* **EXERCISE GOAL**
Scan the lines below for "made" and copy the matches.

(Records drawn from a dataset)
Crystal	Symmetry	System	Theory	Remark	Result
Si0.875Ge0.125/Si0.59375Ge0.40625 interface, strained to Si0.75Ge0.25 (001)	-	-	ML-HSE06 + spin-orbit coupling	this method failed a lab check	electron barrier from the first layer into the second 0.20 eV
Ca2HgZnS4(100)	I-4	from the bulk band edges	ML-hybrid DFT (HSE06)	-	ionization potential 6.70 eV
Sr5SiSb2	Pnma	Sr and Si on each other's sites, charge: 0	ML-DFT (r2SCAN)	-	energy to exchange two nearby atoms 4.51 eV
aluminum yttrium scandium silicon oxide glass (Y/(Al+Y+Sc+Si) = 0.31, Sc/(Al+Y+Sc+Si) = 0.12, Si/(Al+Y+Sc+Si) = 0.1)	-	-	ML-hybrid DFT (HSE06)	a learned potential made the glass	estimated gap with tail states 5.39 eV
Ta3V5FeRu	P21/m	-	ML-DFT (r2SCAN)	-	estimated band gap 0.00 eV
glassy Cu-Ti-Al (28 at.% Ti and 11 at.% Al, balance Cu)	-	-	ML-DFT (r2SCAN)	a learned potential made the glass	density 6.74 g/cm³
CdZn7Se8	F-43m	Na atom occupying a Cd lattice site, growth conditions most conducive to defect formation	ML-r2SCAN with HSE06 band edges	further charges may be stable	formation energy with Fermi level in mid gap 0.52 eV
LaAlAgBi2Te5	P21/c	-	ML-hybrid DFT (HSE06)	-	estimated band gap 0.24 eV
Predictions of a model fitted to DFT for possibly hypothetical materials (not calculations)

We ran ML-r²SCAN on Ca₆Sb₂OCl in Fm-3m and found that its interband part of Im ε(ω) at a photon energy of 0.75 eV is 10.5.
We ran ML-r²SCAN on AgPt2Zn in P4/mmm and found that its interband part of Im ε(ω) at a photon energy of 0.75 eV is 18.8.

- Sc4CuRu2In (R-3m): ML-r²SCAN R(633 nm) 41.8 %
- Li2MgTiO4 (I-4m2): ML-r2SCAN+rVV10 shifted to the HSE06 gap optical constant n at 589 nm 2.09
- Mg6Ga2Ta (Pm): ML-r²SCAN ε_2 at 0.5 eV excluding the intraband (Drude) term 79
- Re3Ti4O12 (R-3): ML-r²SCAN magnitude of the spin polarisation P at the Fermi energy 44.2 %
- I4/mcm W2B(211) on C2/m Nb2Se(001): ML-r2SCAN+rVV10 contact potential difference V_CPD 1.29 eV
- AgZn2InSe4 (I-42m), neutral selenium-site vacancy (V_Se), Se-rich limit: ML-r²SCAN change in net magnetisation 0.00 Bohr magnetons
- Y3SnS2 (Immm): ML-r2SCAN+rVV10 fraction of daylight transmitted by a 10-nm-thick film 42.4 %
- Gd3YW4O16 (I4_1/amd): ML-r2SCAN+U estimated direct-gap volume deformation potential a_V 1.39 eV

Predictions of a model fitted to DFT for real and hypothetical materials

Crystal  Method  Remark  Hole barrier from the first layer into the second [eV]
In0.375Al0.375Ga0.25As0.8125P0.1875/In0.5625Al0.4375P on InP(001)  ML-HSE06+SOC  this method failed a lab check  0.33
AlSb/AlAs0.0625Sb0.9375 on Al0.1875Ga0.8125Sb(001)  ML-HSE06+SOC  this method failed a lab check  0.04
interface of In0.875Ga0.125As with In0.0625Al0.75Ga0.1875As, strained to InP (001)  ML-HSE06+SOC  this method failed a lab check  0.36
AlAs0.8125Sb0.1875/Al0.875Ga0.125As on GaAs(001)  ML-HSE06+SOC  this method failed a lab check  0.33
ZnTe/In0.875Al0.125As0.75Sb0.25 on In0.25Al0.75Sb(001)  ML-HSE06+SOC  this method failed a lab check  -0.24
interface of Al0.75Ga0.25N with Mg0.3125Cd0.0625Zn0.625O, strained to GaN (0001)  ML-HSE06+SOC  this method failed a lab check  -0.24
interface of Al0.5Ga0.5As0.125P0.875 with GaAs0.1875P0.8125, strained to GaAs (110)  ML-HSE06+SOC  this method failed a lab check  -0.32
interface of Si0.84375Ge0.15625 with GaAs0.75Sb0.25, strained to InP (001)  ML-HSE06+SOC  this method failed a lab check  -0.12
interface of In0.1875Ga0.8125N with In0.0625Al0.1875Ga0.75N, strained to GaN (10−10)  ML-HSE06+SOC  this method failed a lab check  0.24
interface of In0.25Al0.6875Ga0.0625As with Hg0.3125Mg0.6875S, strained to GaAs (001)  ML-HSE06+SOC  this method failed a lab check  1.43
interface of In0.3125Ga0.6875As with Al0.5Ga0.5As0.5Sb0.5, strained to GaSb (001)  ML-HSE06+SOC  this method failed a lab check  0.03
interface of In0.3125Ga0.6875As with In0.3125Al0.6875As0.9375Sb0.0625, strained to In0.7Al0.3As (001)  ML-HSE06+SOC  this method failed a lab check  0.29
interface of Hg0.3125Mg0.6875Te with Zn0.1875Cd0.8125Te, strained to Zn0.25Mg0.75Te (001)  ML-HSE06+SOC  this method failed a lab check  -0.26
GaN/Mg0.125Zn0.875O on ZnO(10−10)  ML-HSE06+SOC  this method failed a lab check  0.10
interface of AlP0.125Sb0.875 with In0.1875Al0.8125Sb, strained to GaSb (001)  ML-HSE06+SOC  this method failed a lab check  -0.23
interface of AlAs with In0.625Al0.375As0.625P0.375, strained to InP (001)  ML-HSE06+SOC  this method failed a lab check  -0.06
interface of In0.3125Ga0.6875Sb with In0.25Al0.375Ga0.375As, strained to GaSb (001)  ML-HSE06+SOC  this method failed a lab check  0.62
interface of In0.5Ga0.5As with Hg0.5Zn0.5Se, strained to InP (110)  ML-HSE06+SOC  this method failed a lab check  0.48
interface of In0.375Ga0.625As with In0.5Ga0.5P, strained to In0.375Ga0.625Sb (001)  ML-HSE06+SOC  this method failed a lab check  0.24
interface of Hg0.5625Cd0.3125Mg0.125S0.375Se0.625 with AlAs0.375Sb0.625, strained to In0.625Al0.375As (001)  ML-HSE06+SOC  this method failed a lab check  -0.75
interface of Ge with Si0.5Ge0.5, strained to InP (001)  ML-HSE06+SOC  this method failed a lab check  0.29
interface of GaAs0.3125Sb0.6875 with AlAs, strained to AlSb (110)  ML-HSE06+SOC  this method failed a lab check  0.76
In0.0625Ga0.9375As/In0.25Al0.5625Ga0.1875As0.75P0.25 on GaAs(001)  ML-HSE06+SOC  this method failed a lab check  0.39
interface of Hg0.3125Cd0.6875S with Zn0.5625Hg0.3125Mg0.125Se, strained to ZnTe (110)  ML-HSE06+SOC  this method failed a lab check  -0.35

* **RESPONSE**
aluminum yttrium scandium silicon oxide glass (Y/(Al+Y+Sc+Si) = 0.31, Sc/(Al+Y+Sc+Si) = 0.12, Si/(Al+Y+Sc+Si) = 0.1)	-	-	ML-hybrid DFT (HSE06)	a learned potential made the glass	estimated gap with tail states 5.39 eV
glassy Cu-Ti-Al (28 at.% Ti and 11 at.% Al, balance Cu)	-	-	ML-DFT (r2SCAN)	a learned potential made the glass	density 6.74 g/cm³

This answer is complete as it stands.